### WORK REQUIRED
Could every line of the data be printed exactly as it reads?

### SOURCE MATERIAL

DFT results

HSE06+D3 run on MgI2 in P3m1, No. 156, sheet, 2 layers finished: calculated smallest direct gap = 4.951 eV, hole effective mass mh* harmonically averaged over directions = 0.665 m_e
optB88-vdW run on Nb4SbSe8 in F-43m, (001) surface, 15.8 Å film finished: near-Fermi-level density of states (DOS, window half-width ≈ 0.2 eV) = 0.477 states/eV per atom
LDA run on Ru2Ni3Al5 in Cmmm, No. 65 (remark: doubtful: it includes the strain energy of another functional's geometry) finished: formation energy per atom = -0.68 eV atom⁻¹
MEAM (force field) run on Pt3Ni5 in R3m, No. 160 finished: Voigt–Reuss–Hill shear modulus = 76.07 GPa, E_Hill = 204.9 GPa, second-order elastic constant C11 = 362.4 GPa, second-order elastic constant C12 = 177.6 GPa, second-order elastic constant C13 = 159.1 GPa, second-order elastic constant C33 = 298.2 GPa
OFR2 run on FeNiRh4S8 in F-43m, No. 216 finished: near-Fermi-level density of states (DOS, window half-width ≈ 0.4 eV) = 0.576 states/eV per atom
optB86b-vdW run on HfSb2 in P4/nmm, No. 129, neutral Sb-on-Hf antisite defect, 24-atom cell finished: near-Fermi-level density of states (DOS, window half-width ≈ 0.4 eV) = 0.391 states/eV per atom
BLYP run on Ta2W3Mo2 (0001) surface in R-3m, No. 166, 12.9 Å film finished: work function Φ = 3.74 eV
PBEsol run on Ti2HfNb2C5 in R3m, Ta substituting for Nb (site 2 of 2), 1 in 8 finished: near-Fermi-level density of states (DOS, window half-width ≈ 0.4 eV) = 0.275 states/eV per atom
vdW-DF-C09 run on CaLaCo4P4 (101) surface in P4/mmm, No. 123, 14.2 Å film finished: magnetic moment per atom = 0.10 Bohr magnetons per atom
r²SCAN+SOC run on Ca3InN3 in P63/m, (0001) surface, 12.5 Å film finished: calculated electronic band gap = 1.05 eV
PBEsol run on SrCuMnSe3 (010) surface in P21/m, No. 11, 5.9 Å film finished: magnetic moment per atom = 0.67 Bohr magnetons per atom
LDA run on LiPd2 in Fd-3m, neutral Pd vacancy, 24-atom cell finished: near-Fermi-level density of states (DOS, window half-width ≈ 0.4 eV) = 0.640 states/eV per atom
r2SCAN run on MoRh4Pt4 (100) surface in I4/mmm, No. 139, 12.2 Å film finished: work function Φ = 5.07 eV
DD-RSH-CAM run on La2YLuO6 in P21/c, No. 14 finished: calculated widest gap in the density of states around EF = 7.727 eV, calculated energy gap between occupied and unoccupied states = 7.727 eV
HSE12 run on PuSb in Fm-3m finished: near-Fermi-level density of states (DOS, window half-width ≈ 0.2 eV) = 1.115 states/eV per atom, spin polarization P close to the Fermi level = 86.78 %, maximum atom-resolved spin moment = 5.026 μB [expt.: ordered moment = 0.63 μB (for Pu)]
r2SCAN run on Cd6Hg12Zn3Te19I2 in Cm, close pair finished: calculated energy gap between occupied and unoccupied states = 0.000 eV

### EXERCISE RESULT
DFT results

HSE06+D3 run on MgI2 in P3m1, No. 156, sheet, 2 layers finished: calculated smallest direct gap = 4.951 eV, hole effective mass mh* harmonically averaged over directions = 0.665 m_e
optB88-vdW run on Nb4SbSe8 in F-43m, (001) surface, 15.8 Å film finished: near-Fermi-level density of states (DOS, window half-width ≈ 0.2 eV) = 0.477 states/eV per atom
LDA run on Ru2Ni3Al5 in Cmmm, No. 65 (remark: doubtful: it includes the strain energy of another functional's geometry) finished: formation energy per atom = -0.68 eV atom⁻¹
MEAM (force field) run on Pt3Ni5 in R3m, No. 160 finished: Voigt–Reuss–Hill shear modulus = 76.07 GPa, E_Hill = 204.9 GPa, second-order elastic constant C11 = 362.4 GPa, second-order elastic constant C12 = 177.6 GPa, second-order elastic constant C13 = 159.1 GPa, second-order elastic constant C33 = 298.2 GPa
OFR2 run on FeNiRh4S8 in F-43m, No. 216 finished: near-Fermi-level density of states (DOS, window half-width ≈ 0.4 eV) = 0.576 states/eV per atom
optB86b-vdW run on HfSb2 in P4/nmm, No. 129, neutral Sb-on-Hf antisite defect, 24-atom cell finished: near-Fermi-level density of states (DOS, window half-width ≈ 0.4 eV) = 0.391 states/eV per atom
BLYP run on Ta2W3Mo2 (0001) surface in R-3m, No. 166, 12.9 Å film finished: work function Φ = 3.74 eV
PBEsol run on Ti2HfNb2C5 in R3m, Ta substituting for Nb (site 2 of 2), 1 in 8 finished: near-Fermi-level density of states (DOS, window half-width ≈ 0.4 eV) = 0.275 states/eV per atom
vdW-DF-C09 run on CaLaCo4P4 (101) surface in P4/mmm, No. 123, 14.2 Å film finished: magnetic moment per atom = 0.10 Bohr magnetons per atom
r²SCAN+SOC run on Ca3InN3 in P63/m, (0001) surface, 12.5 Å film finished: calculated electronic band gap = 1.05 eV
PBEsol run on SrCuMnSe3 (010) surface in P21/m, No. 11, 5.9 Å film finished: magnetic moment per atom = 0.67 Bohr magnetons per atom
LDA run on LiPd2 in Fd-3m, neutral Pd vacancy, 24-atom cell finished: near-Fermi-level density of states (DOS, window half-width ≈ 0.4 eV) = 0.640 states/eV per atom
r2SCAN run on MoRh4Pt4 (100) surface in I4/mmm, No. 139, 12.2 Å film finished: work function Φ = 5.07 eV
DD-RSH-CAM run on La2YLuO6 in P21/c, No. 14 finished: calculated widest gap in the density of states around EF = 7.727 eV, calculated energy gap between occupied and unoccupied states = 7.727 eV
HSE12 run on PuSb in Fm-3m finished: near-Fermi-level density of states (DOS, window half-width ≈ 0.2 eV) = 1.115 states/eV per atom, spin polarization P close to the Fermi level = 86.78 %, maximum atom-resolved spin moment = 5.026 μB [expt.: ordered moment = 0.63 μB (for Pu)]
r2SCAN run on Cd6Hg12Zn3Te19I2 in Cm, close pair finished: calculated energy gap between occupied and unoccupied states = 0.000 eV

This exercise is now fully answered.